→ **Your objective**: Return each line of the entries that holds the string "modulus".

→ **Supplied data**:
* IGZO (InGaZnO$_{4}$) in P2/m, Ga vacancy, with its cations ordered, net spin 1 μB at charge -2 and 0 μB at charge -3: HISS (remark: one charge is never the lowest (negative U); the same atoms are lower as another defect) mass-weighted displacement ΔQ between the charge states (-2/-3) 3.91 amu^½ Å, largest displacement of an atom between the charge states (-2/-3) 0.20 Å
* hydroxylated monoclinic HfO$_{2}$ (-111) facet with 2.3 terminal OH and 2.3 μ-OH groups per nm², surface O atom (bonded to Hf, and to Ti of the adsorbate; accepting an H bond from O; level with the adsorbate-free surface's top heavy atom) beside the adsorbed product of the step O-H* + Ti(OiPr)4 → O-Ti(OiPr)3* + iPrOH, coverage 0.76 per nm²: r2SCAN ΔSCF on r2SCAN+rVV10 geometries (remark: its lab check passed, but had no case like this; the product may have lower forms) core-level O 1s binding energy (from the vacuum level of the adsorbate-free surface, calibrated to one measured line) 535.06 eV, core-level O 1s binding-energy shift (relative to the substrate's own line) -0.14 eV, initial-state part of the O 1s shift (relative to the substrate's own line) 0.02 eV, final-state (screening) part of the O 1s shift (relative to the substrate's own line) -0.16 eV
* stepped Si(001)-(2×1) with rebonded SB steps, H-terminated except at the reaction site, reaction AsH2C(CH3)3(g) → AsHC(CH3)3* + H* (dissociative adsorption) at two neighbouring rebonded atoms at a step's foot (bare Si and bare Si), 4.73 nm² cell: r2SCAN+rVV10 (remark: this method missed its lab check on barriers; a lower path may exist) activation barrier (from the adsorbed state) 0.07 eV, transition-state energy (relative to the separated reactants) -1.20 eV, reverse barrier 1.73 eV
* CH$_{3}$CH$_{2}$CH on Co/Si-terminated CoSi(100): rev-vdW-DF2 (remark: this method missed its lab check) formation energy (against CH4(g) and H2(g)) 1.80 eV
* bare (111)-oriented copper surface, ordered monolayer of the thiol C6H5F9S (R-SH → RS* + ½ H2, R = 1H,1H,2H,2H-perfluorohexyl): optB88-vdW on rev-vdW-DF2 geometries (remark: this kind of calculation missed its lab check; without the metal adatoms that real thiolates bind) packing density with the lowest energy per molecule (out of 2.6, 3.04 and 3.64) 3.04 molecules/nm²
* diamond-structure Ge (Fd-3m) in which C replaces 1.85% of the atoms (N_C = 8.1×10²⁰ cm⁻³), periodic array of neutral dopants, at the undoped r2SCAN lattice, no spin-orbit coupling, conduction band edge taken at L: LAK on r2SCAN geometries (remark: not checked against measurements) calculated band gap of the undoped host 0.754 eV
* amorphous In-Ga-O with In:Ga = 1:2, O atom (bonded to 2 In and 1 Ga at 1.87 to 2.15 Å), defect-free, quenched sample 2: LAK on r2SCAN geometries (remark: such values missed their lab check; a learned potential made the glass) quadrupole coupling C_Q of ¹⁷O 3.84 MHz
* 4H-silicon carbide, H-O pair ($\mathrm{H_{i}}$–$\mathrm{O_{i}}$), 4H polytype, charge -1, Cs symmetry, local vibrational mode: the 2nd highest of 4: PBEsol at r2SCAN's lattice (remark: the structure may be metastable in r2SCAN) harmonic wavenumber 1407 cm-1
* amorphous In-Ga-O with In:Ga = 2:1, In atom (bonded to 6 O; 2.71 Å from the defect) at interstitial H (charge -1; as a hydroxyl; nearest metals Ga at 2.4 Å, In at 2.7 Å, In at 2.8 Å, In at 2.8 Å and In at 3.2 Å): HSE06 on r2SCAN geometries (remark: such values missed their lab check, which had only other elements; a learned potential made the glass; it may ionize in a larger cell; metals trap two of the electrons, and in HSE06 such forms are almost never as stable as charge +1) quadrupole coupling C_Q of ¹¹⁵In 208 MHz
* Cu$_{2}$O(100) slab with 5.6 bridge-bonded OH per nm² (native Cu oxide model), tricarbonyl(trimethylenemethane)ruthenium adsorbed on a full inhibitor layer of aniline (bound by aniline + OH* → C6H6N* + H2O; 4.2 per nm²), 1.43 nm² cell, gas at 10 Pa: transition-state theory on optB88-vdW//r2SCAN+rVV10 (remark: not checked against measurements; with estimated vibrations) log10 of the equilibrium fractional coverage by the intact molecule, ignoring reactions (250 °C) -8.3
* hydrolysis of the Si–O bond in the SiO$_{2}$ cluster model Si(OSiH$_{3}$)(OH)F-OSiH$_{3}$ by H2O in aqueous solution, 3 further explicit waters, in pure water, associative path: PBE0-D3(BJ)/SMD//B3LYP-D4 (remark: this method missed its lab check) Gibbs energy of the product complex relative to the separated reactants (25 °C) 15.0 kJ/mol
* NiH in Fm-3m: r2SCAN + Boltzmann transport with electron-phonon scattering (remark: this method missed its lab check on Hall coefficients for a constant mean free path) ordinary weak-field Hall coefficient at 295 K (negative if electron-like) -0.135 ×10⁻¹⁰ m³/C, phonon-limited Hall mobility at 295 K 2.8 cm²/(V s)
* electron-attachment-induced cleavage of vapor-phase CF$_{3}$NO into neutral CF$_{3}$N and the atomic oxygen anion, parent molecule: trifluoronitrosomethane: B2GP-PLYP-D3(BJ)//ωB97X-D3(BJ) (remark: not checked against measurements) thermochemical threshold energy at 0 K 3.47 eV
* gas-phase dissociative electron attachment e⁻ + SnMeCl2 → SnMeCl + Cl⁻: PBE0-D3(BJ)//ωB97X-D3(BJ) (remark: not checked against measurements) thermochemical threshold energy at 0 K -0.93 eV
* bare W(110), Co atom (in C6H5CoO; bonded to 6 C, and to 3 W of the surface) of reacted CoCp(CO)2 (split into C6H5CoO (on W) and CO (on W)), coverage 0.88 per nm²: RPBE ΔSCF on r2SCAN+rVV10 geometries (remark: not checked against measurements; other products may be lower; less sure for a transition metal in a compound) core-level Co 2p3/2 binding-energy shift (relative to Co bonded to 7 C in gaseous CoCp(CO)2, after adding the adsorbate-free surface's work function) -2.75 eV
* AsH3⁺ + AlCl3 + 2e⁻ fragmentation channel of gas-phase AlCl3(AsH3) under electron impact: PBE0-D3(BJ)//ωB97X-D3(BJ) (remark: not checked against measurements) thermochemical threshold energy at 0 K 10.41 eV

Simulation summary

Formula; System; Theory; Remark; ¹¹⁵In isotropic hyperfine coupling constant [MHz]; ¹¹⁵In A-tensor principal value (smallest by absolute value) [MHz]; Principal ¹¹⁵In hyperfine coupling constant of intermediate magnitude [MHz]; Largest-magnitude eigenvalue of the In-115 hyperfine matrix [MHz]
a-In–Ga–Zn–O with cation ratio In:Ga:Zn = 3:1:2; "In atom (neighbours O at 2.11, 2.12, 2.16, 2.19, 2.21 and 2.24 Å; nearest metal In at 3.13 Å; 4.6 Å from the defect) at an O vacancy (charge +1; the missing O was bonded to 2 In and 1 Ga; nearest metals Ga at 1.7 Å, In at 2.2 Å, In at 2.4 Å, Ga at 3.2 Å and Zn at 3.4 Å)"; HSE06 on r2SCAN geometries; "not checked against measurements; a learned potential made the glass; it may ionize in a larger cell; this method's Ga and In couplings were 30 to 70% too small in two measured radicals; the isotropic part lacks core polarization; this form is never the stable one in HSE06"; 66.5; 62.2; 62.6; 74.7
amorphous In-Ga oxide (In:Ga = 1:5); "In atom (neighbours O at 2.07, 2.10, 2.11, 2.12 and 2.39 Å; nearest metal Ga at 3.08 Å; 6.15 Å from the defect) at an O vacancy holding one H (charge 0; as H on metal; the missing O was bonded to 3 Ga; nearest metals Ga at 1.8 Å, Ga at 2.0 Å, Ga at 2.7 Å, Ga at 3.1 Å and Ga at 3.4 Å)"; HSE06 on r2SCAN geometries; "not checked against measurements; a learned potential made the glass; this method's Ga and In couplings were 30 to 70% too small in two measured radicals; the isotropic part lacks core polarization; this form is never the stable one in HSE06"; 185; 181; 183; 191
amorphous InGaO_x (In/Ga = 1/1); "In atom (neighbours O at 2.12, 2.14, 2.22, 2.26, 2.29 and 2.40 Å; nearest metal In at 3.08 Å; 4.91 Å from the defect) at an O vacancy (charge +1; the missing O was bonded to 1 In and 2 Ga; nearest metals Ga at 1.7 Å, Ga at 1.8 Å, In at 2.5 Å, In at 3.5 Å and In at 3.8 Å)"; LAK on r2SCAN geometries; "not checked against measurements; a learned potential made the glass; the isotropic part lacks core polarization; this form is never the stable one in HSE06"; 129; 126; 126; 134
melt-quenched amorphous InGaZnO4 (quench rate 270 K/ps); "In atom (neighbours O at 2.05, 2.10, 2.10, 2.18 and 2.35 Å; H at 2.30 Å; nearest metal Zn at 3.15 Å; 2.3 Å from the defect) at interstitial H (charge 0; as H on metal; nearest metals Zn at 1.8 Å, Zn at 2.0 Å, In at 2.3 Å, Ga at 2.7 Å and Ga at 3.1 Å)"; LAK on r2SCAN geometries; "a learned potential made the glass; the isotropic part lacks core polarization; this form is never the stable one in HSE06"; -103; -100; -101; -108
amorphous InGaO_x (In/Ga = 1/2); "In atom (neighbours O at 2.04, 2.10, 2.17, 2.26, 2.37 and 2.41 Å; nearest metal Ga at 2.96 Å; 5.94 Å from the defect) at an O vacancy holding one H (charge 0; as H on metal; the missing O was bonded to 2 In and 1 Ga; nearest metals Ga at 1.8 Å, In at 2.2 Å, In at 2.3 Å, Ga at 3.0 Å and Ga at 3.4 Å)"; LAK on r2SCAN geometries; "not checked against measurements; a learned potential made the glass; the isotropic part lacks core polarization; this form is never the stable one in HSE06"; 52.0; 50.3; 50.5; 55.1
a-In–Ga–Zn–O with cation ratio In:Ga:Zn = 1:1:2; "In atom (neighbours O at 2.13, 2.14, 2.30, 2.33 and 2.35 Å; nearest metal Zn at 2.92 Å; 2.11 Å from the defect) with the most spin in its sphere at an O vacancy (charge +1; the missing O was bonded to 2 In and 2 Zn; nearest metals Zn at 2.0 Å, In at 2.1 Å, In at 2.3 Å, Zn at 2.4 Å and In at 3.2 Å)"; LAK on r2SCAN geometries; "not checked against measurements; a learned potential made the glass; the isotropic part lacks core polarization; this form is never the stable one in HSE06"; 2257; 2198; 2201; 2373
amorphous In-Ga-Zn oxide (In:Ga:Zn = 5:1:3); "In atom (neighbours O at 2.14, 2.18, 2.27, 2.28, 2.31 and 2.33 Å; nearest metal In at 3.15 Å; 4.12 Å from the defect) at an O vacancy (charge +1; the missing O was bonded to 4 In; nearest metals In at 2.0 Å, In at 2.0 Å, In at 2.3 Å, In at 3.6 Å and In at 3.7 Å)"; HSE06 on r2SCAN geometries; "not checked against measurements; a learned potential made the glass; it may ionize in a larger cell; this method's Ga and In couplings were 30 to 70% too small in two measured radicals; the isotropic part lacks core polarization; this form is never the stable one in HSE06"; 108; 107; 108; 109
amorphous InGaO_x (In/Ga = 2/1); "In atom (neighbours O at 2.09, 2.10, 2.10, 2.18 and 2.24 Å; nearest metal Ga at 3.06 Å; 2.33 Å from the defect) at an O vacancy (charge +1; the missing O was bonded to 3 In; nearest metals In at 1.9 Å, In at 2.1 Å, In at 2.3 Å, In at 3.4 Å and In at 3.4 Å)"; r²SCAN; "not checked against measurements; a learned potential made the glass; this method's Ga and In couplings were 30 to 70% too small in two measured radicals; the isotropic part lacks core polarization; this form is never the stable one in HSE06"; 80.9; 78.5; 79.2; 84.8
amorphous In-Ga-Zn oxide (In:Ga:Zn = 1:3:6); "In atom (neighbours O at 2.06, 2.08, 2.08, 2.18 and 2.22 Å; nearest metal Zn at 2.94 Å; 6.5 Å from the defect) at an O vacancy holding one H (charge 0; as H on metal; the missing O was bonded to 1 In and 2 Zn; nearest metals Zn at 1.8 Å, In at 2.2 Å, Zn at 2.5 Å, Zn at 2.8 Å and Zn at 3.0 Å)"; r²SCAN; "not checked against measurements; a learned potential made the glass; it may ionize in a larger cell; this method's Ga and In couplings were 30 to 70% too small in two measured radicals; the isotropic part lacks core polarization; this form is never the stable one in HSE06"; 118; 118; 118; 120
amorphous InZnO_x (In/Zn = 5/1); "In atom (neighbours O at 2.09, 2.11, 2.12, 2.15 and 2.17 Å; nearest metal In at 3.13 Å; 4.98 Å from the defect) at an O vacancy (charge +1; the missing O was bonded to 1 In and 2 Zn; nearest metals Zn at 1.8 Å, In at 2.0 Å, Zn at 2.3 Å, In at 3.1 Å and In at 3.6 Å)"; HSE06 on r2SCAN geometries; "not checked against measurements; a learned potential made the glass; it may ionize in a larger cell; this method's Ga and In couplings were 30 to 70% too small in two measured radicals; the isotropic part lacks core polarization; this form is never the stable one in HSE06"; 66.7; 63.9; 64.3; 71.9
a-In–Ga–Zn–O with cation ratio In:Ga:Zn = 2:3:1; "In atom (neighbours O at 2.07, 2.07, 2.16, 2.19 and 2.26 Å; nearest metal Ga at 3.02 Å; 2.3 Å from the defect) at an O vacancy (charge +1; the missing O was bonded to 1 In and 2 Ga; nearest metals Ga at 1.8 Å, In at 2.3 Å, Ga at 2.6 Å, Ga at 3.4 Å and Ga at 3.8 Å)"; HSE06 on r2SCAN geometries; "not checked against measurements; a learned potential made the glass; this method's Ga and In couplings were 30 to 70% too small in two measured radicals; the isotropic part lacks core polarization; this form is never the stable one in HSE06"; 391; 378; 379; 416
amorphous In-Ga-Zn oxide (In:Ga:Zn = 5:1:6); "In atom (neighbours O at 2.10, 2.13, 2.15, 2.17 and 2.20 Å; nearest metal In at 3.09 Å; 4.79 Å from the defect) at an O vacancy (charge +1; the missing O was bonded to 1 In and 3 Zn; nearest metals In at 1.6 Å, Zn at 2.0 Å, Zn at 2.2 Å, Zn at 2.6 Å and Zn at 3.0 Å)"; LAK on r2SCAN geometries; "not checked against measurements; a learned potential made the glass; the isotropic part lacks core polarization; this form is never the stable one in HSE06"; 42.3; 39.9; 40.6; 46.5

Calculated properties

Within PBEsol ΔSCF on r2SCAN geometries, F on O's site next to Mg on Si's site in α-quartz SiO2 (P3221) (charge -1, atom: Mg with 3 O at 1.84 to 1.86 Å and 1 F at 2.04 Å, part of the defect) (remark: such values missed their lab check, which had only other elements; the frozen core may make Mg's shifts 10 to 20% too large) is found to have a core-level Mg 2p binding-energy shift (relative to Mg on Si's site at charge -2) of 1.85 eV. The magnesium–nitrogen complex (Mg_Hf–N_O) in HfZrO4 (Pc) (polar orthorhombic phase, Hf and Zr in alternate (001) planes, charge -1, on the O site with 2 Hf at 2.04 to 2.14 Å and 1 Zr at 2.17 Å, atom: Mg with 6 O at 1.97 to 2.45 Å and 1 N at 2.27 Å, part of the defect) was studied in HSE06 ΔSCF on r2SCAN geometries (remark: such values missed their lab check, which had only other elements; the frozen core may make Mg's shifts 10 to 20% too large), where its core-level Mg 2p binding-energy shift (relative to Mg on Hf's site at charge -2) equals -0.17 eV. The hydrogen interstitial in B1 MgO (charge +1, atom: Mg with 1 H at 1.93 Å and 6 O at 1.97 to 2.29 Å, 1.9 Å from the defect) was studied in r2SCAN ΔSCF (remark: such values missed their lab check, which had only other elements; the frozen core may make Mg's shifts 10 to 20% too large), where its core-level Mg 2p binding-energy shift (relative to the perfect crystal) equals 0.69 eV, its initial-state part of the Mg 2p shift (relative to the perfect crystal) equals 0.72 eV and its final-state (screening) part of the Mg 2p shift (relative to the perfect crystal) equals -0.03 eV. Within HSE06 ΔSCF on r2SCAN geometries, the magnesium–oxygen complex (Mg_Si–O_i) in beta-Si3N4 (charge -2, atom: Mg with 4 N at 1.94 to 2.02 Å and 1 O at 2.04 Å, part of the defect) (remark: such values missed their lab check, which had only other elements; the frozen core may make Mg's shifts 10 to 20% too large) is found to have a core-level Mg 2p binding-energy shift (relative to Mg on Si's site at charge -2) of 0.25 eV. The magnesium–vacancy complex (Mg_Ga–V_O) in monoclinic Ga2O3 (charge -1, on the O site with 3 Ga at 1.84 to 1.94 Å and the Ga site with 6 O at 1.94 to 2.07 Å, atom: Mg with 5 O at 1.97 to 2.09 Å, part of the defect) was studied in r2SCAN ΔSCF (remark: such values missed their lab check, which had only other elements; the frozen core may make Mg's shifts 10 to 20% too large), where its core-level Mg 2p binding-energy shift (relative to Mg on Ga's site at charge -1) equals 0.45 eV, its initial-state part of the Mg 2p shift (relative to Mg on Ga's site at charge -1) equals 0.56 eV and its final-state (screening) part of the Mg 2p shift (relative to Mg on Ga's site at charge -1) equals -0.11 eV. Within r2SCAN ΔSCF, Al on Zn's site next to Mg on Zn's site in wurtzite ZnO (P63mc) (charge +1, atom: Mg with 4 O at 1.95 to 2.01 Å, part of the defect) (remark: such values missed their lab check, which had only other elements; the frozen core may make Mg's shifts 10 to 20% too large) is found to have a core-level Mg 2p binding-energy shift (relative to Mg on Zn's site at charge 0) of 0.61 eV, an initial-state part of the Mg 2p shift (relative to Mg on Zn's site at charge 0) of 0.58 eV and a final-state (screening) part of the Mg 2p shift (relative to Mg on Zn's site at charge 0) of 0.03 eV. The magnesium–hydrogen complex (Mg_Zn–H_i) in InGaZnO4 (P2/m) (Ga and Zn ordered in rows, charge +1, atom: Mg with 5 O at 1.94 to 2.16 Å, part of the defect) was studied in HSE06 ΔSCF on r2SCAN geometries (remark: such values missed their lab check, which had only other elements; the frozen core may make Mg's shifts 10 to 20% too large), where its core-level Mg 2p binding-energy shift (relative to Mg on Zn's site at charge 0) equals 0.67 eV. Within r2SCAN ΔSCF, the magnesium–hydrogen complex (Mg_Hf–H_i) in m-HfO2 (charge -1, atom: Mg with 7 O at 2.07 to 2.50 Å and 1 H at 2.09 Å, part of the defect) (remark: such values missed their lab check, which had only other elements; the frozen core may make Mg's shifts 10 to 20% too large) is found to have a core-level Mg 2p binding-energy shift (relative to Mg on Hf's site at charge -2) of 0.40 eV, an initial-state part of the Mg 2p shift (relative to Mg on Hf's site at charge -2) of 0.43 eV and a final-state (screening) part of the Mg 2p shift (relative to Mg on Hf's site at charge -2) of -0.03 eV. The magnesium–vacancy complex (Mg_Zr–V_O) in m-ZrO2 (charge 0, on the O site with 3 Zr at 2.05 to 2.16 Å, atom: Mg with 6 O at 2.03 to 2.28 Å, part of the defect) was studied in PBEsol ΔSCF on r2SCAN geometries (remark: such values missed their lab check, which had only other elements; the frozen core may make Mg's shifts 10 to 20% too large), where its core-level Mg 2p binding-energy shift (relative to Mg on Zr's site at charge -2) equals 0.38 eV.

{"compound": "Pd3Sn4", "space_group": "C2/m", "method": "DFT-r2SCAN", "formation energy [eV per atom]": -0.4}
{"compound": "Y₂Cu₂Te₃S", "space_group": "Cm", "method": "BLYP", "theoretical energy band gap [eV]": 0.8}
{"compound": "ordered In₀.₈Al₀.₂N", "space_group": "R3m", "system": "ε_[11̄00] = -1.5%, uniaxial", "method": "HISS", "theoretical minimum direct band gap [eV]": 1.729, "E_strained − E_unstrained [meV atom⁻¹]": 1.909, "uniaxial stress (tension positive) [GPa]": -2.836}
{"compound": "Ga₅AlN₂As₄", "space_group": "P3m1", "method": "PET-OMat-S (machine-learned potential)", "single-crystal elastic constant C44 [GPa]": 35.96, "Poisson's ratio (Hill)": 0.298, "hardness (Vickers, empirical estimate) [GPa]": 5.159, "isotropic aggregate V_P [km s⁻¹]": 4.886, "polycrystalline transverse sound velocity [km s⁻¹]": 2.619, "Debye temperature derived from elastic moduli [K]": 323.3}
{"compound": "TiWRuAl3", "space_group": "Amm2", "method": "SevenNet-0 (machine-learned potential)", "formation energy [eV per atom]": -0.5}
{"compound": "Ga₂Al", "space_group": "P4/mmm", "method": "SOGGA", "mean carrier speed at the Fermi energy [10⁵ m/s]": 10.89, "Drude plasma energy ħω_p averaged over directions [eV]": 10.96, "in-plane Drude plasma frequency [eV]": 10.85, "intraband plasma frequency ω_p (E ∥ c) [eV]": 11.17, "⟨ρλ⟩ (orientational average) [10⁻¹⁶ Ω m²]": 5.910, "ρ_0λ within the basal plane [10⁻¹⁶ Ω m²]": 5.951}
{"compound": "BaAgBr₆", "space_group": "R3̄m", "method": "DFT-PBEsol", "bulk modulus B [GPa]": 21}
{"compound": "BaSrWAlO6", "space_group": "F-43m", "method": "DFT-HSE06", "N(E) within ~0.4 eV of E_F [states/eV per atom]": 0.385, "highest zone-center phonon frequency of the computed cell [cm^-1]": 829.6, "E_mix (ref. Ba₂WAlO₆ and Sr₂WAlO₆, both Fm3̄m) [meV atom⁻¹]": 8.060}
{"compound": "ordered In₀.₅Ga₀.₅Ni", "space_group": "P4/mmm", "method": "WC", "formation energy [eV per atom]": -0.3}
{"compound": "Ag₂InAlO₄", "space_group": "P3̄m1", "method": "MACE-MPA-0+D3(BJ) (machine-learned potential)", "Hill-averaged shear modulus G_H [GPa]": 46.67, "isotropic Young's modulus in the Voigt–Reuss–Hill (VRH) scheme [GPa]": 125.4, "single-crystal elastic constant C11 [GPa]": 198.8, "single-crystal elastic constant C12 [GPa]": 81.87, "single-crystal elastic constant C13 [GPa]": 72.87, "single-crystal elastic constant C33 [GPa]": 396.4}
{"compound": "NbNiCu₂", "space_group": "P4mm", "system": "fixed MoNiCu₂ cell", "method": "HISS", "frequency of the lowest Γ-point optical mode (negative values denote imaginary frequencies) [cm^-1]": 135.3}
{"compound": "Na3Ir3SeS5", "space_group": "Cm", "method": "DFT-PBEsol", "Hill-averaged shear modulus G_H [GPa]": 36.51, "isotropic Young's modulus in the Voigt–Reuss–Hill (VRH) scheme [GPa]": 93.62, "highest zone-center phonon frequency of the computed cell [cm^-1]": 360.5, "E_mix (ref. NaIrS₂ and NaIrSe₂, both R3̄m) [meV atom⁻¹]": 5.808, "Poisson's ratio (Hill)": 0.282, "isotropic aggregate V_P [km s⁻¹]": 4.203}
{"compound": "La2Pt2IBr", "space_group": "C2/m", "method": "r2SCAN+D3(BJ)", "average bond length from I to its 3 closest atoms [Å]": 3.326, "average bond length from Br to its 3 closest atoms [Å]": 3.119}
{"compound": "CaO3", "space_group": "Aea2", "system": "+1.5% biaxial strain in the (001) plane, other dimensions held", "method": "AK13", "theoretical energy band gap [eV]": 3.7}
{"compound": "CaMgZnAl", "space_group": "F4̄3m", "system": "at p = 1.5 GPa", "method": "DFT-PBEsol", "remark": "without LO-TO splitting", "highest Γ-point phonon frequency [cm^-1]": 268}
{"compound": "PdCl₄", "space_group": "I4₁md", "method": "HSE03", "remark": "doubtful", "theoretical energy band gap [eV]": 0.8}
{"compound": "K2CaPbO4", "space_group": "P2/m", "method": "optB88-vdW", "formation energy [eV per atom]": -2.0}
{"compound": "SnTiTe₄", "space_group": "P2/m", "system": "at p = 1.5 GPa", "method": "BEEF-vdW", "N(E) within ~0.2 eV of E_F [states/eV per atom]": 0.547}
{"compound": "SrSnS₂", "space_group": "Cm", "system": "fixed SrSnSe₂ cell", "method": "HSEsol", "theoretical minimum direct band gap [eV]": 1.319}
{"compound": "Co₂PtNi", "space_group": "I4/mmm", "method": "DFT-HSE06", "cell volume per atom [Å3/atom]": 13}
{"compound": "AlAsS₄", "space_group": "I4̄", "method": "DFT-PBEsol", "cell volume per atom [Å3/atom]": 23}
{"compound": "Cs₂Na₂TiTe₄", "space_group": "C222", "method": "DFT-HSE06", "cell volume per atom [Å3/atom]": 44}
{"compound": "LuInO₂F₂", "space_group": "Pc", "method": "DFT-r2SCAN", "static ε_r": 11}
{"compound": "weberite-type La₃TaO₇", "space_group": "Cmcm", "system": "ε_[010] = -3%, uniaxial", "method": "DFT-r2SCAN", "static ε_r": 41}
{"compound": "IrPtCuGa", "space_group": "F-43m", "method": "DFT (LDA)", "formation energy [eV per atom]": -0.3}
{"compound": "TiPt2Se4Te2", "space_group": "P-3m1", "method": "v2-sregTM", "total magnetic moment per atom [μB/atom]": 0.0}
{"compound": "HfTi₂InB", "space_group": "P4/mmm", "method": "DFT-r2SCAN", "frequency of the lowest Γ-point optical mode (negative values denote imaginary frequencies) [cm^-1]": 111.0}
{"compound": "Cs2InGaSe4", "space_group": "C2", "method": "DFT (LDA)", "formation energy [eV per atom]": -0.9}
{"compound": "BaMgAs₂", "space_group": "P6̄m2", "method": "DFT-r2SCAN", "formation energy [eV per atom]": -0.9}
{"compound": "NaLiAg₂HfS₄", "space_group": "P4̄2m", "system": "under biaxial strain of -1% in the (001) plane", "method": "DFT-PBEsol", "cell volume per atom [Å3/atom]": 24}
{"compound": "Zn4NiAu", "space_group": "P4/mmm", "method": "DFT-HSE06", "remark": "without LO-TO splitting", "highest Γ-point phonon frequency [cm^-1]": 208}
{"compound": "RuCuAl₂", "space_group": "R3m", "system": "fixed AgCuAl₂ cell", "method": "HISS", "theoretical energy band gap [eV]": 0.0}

→ **Output**:
{"compound": "BaAgBr₆", "space_group": "R3̄m", "method": "DFT-PBEsol", "bulk modulus B [GPa]": 21}
{"compound": "Ag₂InAlO₄", "space_group": "P3̄m1", "method": "MACE-MPA-0+D3(BJ) (machine-learned potential)", "Hill-averaged shear modulus G_H [GPa]": 46.67, "isotropic Young's modulus in the Voigt–Reuss–Hill (VRH) scheme [GPa]": 125.4, "single-crystal elastic constant C11 [GPa]": 198.8, "single-crystal elastic constant C12 [GPa]": 81.87, "single-crystal elastic constant C13 [GPa]": 72.87, "single-crystal elastic constant C33 [GPa]": 396.4}
{"compound": "Na3Ir3SeS5", "space_group": "Cm", "method": "DFT-PBEsol", "Hill-averaged shear modulus G_H [GPa]": 36.51, "isotropic Young's modulus in the Voigt–Reuss–Hill (VRH) scheme [GPa]": 93.62, "highest zone-center phonon frequency of the computed cell [cm^-1]": 360.5, "E_mix (ref. NaIrS₂ and NaIrSe₂, both R3̄m) [meV atom⁻¹]": 5.808, "Poisson's ratio (Hill)": 0.282, "isotropic aggregate V_P [km s⁻¹]": 4.203}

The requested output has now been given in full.